**EXERCISE GOAL**
The answer should be the lines from the one with "O 8.536 1.063 26.122" through the final line of the entries, restated word for word.
==================================================
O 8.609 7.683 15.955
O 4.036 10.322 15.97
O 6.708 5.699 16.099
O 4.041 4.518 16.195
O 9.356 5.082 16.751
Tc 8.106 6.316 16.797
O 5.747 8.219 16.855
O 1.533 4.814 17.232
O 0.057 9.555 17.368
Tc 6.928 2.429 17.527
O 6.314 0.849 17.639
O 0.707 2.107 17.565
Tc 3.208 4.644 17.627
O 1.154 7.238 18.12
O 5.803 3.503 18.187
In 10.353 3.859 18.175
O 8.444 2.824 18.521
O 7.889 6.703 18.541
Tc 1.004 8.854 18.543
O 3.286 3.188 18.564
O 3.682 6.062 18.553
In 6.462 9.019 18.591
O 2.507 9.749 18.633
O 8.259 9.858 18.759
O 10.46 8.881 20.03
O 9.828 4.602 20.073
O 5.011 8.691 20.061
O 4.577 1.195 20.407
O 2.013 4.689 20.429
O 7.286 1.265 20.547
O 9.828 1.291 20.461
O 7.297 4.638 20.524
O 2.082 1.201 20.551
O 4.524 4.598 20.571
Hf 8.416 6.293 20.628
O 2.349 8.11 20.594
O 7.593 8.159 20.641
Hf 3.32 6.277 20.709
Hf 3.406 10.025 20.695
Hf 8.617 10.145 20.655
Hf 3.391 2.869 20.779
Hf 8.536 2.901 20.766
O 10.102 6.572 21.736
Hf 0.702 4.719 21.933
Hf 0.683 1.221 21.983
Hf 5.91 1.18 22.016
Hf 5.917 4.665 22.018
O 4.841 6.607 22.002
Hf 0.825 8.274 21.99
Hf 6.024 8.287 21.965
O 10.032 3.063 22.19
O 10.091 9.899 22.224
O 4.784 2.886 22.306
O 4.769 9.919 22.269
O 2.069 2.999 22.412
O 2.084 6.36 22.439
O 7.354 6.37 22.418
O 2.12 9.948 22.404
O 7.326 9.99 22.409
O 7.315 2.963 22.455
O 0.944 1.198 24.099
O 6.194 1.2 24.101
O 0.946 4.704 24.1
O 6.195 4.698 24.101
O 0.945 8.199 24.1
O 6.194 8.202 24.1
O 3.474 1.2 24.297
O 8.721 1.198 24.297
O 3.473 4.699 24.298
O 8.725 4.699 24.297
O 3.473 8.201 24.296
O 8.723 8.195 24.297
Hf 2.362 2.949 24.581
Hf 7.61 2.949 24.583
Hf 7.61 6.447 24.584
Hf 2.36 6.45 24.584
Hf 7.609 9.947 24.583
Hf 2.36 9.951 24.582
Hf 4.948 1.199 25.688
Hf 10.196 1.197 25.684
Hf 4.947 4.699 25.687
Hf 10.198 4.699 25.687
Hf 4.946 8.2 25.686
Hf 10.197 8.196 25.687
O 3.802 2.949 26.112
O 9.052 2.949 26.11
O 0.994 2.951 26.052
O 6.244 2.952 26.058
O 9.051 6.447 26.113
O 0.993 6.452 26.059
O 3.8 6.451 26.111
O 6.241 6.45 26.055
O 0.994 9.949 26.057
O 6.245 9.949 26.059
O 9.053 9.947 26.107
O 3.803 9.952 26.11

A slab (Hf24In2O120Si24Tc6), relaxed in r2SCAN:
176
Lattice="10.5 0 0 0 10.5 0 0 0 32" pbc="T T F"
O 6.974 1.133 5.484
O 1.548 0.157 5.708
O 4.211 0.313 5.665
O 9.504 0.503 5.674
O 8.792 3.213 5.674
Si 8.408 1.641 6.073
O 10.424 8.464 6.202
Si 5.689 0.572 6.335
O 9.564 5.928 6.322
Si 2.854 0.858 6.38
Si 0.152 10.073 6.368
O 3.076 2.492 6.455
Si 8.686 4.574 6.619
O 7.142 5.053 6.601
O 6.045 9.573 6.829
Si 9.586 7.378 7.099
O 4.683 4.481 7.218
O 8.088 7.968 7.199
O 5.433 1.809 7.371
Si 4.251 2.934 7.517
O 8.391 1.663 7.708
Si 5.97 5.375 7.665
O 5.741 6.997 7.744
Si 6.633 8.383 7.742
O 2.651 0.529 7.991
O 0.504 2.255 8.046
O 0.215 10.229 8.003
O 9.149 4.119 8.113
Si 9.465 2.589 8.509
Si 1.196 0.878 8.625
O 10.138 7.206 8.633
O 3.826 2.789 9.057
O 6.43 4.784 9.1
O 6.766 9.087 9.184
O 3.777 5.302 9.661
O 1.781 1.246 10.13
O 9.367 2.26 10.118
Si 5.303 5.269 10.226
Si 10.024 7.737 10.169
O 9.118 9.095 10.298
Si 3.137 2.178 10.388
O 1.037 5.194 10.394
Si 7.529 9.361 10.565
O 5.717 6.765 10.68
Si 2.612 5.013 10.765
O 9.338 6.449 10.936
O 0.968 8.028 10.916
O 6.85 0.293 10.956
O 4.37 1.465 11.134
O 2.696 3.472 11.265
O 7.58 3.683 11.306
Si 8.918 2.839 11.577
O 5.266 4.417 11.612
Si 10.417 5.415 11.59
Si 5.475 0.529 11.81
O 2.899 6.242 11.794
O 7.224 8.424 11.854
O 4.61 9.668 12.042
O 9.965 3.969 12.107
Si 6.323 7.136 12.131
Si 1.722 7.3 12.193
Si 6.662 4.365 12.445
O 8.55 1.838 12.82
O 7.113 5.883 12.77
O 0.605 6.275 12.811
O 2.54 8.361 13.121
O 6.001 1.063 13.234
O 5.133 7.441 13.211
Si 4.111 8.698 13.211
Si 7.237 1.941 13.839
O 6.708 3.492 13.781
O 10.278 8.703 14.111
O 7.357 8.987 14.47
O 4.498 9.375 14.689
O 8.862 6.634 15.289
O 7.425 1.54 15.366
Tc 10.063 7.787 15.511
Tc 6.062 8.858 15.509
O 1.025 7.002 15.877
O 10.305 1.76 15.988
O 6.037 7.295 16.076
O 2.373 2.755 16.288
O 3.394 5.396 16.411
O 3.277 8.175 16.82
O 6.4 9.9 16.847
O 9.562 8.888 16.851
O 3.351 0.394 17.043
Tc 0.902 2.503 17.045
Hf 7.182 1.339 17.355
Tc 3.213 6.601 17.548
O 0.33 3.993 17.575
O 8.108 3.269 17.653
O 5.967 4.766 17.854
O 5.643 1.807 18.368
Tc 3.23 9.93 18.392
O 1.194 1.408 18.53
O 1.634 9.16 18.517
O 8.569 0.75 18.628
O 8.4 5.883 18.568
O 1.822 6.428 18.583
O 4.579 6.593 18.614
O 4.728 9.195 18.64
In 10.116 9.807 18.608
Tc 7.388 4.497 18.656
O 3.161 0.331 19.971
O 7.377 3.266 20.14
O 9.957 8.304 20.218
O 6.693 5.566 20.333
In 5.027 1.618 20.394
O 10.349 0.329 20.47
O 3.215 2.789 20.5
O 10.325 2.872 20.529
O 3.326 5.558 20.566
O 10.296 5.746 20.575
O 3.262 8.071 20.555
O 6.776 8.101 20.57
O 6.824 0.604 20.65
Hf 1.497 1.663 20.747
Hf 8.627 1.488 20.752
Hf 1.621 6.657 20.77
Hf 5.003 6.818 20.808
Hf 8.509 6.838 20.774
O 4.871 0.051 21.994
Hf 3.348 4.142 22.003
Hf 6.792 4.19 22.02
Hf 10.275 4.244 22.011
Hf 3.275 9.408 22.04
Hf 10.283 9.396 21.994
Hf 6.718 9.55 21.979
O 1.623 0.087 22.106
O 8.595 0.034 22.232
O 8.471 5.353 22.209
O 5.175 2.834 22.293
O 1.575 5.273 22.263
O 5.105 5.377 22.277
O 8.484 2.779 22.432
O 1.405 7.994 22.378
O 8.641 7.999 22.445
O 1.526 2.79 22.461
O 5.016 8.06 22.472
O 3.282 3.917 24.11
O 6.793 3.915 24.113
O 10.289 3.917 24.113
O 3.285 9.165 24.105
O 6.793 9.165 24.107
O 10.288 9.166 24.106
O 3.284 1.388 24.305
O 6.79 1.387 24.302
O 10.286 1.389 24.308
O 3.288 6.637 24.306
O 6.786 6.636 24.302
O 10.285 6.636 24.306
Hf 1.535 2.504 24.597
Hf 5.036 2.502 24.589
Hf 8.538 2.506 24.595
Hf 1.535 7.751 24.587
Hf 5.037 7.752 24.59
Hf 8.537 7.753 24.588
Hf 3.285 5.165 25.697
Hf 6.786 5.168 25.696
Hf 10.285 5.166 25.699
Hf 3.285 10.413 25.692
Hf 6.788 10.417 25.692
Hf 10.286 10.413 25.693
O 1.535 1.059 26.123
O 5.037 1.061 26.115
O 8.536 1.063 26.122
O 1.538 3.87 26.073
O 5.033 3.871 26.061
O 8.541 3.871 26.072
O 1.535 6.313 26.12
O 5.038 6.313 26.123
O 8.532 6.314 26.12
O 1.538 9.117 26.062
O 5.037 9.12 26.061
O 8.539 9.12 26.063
==================================================
**TASK RESPONSE**
O 8.536 1.063 26.122
O 1.538 3.87 26.073
O 5.033 3.871 26.061
O 8.541 3.871 26.072
O 1.535 6.313 26.12
O 5.038 6.313 26.123
O 8.532 6.314 26.12
O 1.538 9.117 26.062
O 5.037 9.12 26.061
O 8.539 9.12 26.063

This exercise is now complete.